**Prompt**
In full and without deviation, reproduce the records that follow.

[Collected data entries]
--- --- ---

[r2SCAN+rVV10 with HSE06 band edges] HfS3 (P2_1/m), N incorporated on the S sublattice, 2e site (0.62, 0.25, 0.83): emission width at 300 K (hole capture at charge -1) = 0.41 eV
[r2SCAN+rVV10] (010) ordered In0.5Ga0.5Br2 surface (P2/c), top layer In, then 2 Br and 4 Br, from the bulk band edges: ionization energy = 5.87 eV
[DFT (r2SCAN)] Sc2Hf3N4 (P-3m1), neutral Hf-site vacancy, lattice site 1a (0 0 0), μ_Hf at the Hf-rich limit: defect formation energy = 3.50 eV
[CCSD(T) embedded in RPA+] rutile TiO2, interstitial F diffusion, 1- charge state (remark: In r2SCAN a form with the displaced host atom further from the guest, or the host further rearranged, lies up to 0.2 eV below the lowest compact form; this method missed its lab check): migration barrier (along [0 0 1]) = 0.23 eV
[hybrid DFT (HSE06)] ordered In0.5Al0.5P (P-4m2), P self-interstitial: zero phonon line (hole capture at charge 0) = 1.16 eV, relaxation energy (hole capture at charge 0) = 0.77 eV
[DFT (r2SCAN)] (100) CaTi2O5 surface (Pbam), top layer 2 O, then Ca and TiO2, from the bulk band edges: ionization energy = 7.33 eV
[hybrid DFT (HSE06)] (110) BaAgAsS3 surface (C2/m), top layer BaAgS, then S, from the bulk band edges: electron affinity = 3.42 eV
[r2SCAN+rVV10] AgSb2F12 (P-1), (101) surface, ending in 2 F over F: outer atoms move out from slab middle (F) = 0.04 Å
[r2SCAN+rVV10] (0001) SnSe2 surface (R-3m), top layer Se, then Sn, from the bulk band edges: electron affinity = 5.70 eV; vs experimental value: SnSe2 (P-3m1): electron affinity 5.18 eV (n-type)
[r2SCAN with HSE06 band edges] delafossite LaCuO2, Co incorporated on the Cu sublattice, growth conditions most conducive to defect formation: formation energy with Fermi level at valence band top (charge +1) = 0.04 eV, formation energy with Fermi level at valence band top (charge 0) = 1.29 eV, formation energy with Fermi level at valence band top (charge -1) = 5.14 eV, formation energy with Fermi level at valence band top (charge -2) = 8.49 eV, formation energy with Fermi level at valence band top (charge -3) = 12.60 eV
[r2SCAN with HSE06 band edges] Ag2GaAlO4 (P-3m1), Si incorporated on the Al sublattice: transition level above valence band (+1/0) = 2.37 eV, transition level below conduction band (+1/0) = 0.06 eV
[hybrid DFT (HSE06)] CdZnTe2 (P-4m2), Te on Cd's site (remark: further charges may be stable): transition level above valence band (+2/+1) = 0.16 eV, transition level below conduction band (+2/+1) = 1.66 eV, transition level above valence band (+1/0) = 0.41 eV, transition level below conduction band (+1/0) = 1.41 eV, transition level above valence band (0/-2) = 1.47 eV, transition level below conduction band (0/-2) = 0.35 eV
[r2SCAN+rVV10] AuSeO3 (P-1), (001) surface, ending in half a plane of Au over O, from the bulk band edges: electron affinity = 5.46 eV
[r2SCAN+rVV10 with HSE06 band edges] Pt2SnS6 (C2/m), Pt-site vacancy: unpaired electrons (charge +2) = 0.00, unpaired electrons (charge +1) = 1, unpaired electrons (charge 0) = 0.00, unpaired electrons (charge -1) = 1, unpaired electrons (charge -2) = 0.00
[r2SCAN with HSE06 band edges] rutile SnO2, B incorporated on the Sn sublattice: unpaired electrons (charge +3) = 0.00, unpaired electrons (charge +2) = 1, unpaired electrons (charge 0) = 1, unpaired electrons (charge -1) = 0.00
[r2SCAN+rVV10] (112) Ba3ZrS5 surface (I4/mcm), top layer half a layer of Ba4S2, then 2 S: outer atoms move out from slab middle (S) = -0.09 Å
[r2SCAN+rVV10 with HSE06 band edges] C18H18Br2N2 (P2_1/c), C-site vacancy, Wyckoff 4e, x = 0.19, y = 0.09, z = 0.39, equilibrated with the competing phases the compound would decompose into: formation energy with Fermi level in mid gap = 0.97 eV
[r2SCAN with HSE06 band edges] Li4WO5 (P-1), Tb incorporated on the Li sublattice, 2i site at (0.07, 0.19, 0.7) (remark: further charges may be stable): zero phonon line (hole capture at charge +1) = 3.53 eV, relaxation energy (hole capture at charge +1) = 1.16 eV, mean phonon energy (hole capture at charge +1) = 74 meV, lower bound on the Huang Rhys factor (hole capture at charge +1) = 15.7, classical barrier to nonradiative capture (hole capture at charge +1) = 1.21 eV, emission peak if radiative (hole capture at charge +1) = 2.37 eV
[r2SCAN+U+rVV10] CrF4 (C2/c), (310) surface, ending in F over F and 2 F: theoretical gap at face = 0.43 eV
[DFT (r2SCAN)] (011) Sc3Se2S surface (Immm), top layer Se, then Sc: work function = 4.40 eV
[r2SCAN+rVV10] Cs2TlBr5 (Pnma), (001) surface, ending in CsBr3 over Tl: outer atoms move out from slab middle (Br) = 0.03 Å, outer atoms move out from slab middle (Cs) = -0.39 Å
[DFT (r2SCAN)] (101) LiYbO2 surface (I4_1/amd), top layer Li2O2, then Yb2O, from the bulk band edges: ionization energy = 4.77 eV
[DFT (r2SCAN)] (010) Ba2CaPd3O6 surface (Fmmm), top layer half a layer of Ba, then Ba: surface energy = 0.96 J/m2
[DFT (r2SCAN)] bulk 2H-MoS2, interstitial Ru diffusion, neutral charge state (remark: At the highest saddle the closed shell isn't the lowest electronic state; If the spin changes on the way, to 2 unpaired electrons, the barrier in r2SCAN could be as low as 0.87 eV; If the spin changes on the way, to 2 unpaired electrons, the barrier in HSE06 could be as low as 0.78 eV; this method missed its lab check): migration barrier (within the (0 0 1) plane) = 1.23 eV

--- --- ---

**Task result**
[r2SCAN+rVV10 with HSE06 band edges] HfS3 (P2_1/m), N incorporated on the S sublattice, 2e site (0.62, 0.25, 0.83): emission width at 300 K (hole capture at charge -1) = 0.41 eV
[r2SCAN+rVV10] (010) ordered In0.5Ga0.5Br2 surface (P2/c), top layer In, then 2 Br and 4 Br, from the bulk band edges: ionization energy = 5.87 eV
[DFT (r2SCAN)] Sc2Hf3N4 (P-3m1), neutral Hf-site vacancy, lattice site 1a (0 0 0), μ_Hf at the Hf-rich limit: defect formation energy = 3.50 eV
[CCSD(T) embedded in RPA+] rutile TiO2, interstitial F diffusion, 1- charge state (remark: In r2SCAN a form with the displaced host atom further from the guest, or the host further rearranged, lies up to 0.2 eV below the lowest compact form; this method missed its lab check): migration barrier (along [0 0 1]) = 0.23 eV
[hybrid DFT (HSE06)] ordered In0.5Al0.5P (P-4m2), P self-interstitial: zero phonon line (hole capture at charge 0) = 1.16 eV, relaxation energy (hole capture at charge 0) = 0.77 eV
[DFT (r2SCAN)] (100) CaTi2O5 surface (Pbam), top layer 2 O, then Ca and TiO2, from the bulk band edges: ionization energy = 7.33 eV
[hybrid DFT (HSE06)] (110) BaAgAsS3 surface (C2/m), top layer BaAgS, then S, from the bulk band edges: electron affinity = 3.42 eV
[r2SCAN+rVV10] AgSb2F12 (P-1), (101) surface, ending in 2 F over F: outer atoms move out from slab middle (F) = 0.04 Å
[r2SCAN+rVV10] (0001) SnSe2 surface (R-3m), top layer Se, then Sn, from the bulk band edges: electron affinity = 5.70 eV; vs experimental value: SnSe2 (P-3m1): electron affinity 5.18 eV (n-type)
[r2SCAN with HSE06 band edges] delafossite LaCuO2, Co incorporated on the Cu sublattice, growth conditions most conducive to defect formation: formation energy with Fermi level at valence band top (charge +1) = 0.04 eV, formation energy with Fermi level at valence band top (charge 0) = 1.29 eV, formation energy with Fermi level at valence band top (charge -1) = 5.14 eV, formation energy with Fermi level at valence band top (charge -2) = 8.49 eV, formation energy with Fermi level at valence band top (charge -3) = 12.60 eV
[r2SCAN with HSE06 band edges] Ag2GaAlO4 (P-3m1), Si incorporated on the Al sublattice: transition level above valence band (+1/0) = 2.37 eV, transition level below conduction band (+1/0) = 0.06 eV
[hybrid DFT (HSE06)] CdZnTe2 (P-4m2), Te on Cd's site (remark: further charges may be stable): transition level above valence band (+2/+1) = 0.16 eV, transition level below conduction band (+2/+1) = 1.66 eV, transition level above valence band (+1/0) = 0.41 eV, transition level below conduction band (+1/0) = 1.41 eV, transition level above valence band (0/-2) = 1.47 eV, transition level below conduction band (0/-2) = 0.35 eV
[r2SCAN+rVV10] AuSeO3 (P-1), (001) surface, ending in half a plane of Au over O, from the bulk band edges: electron affinity = 5.46 eV
[r2SCAN+rVV10 with HSE06 band edges] Pt2SnS6 (C2/m), Pt-site vacancy: unpaired electrons (charge +2) = 0.00, unpaired electrons (charge +1) = 1, unpaired electrons (charge 0) = 0.00, unpaired electrons (charge -1) = 1, unpaired electrons (charge -2) = 0.00
[r2SCAN with HSE06 band edges] rutile SnO2, B incorporated on the Sn sublattice: unpaired electrons (charge +3) = 0.00, unpaired electrons (charge +2) = 1, unpaired electrons (charge 0) = 1, unpaired electrons (charge -1) = 0.00
[r2SCAN+rVV10] (112) Ba3ZrS5 surface (I4/mcm), top layer half a layer of Ba4S2, then 2 S: outer atoms move out from slab middle (S) = -0.09 Å
[r2SCAN+rVV10 with HSE06 band edges] C18H18Br2N2 (P2_1/c), C-site vacancy, Wyckoff 4e, x = 0.19, y = 0.09, z = 0.39, equilibrated with the competing phases the compound would decompose into: formation energy with Fermi level in mid gap = 0.97 eV
[r2SCAN with HSE06 band edges] Li4WO5 (P-1), Tb incorporated on the Li sublattice, 2i site at (0.07, 0.19, 0.7) (remark: further charges may be stable): zero phonon line (hole capture at charge +1) = 3.53 eV, relaxation energy (hole capture at charge +1) = 1.16 eV, mean phonon energy (hole capture at charge +1) = 74 meV, lower bound on the Huang Rhys factor (hole capture at charge +1) = 15.7, classical barrier to nonradiative capture (hole capture at charge +1) = 1.21 eV, emission peak if radiative (hole capture at charge +1) = 2.37 eV
[r2SCAN+U+rVV10] CrF4 (C2/c), (310) surface, ending in F over F and 2 F: theoretical gap at face = 0.43 eV
[DFT (r2SCAN)] (011) Sc3Se2S surface (Immm), top layer Se, then Sc: work function = 4.40 eV
[r2SCAN+rVV10] Cs2TlBr5 (Pnma), (001) surface, ending in CsBr3 over Tl: outer atoms move out from slab middle (Br) = 0.03 Å, outer atoms move out from slab middle (Cs) = -0.39 Å
[DFT (r2SCAN)] (101) LiYbO2 surface (I4_1/amd), top layer Li2O2, then Yb2O, from the bulk band edges: ionization energy = 4.77 eV
[DFT (r2SCAN)] (010) Ba2CaPd3O6 surface (Fmmm), top layer half a layer of Ba, then Ba: surface energy = 0.96 J/m2
[DFT (r2SCAN)] bulk 2H-MoS2, interstitial Ru diffusion, neutral charge state (remark: At the highest saddle the closed shell isn't the lowest electronic state; If the spin changes on the way, to 2 unpaired electrons, the barrier in r2SCAN could be as low as 0.87 eV; If the spin changes on the way, to 2 unpaired electrons, the barrier in HSE06 could be as low as 0.78 eV; this method missed its lab check): migration barrier (within the (0 0 1) plane) = 1.23 eV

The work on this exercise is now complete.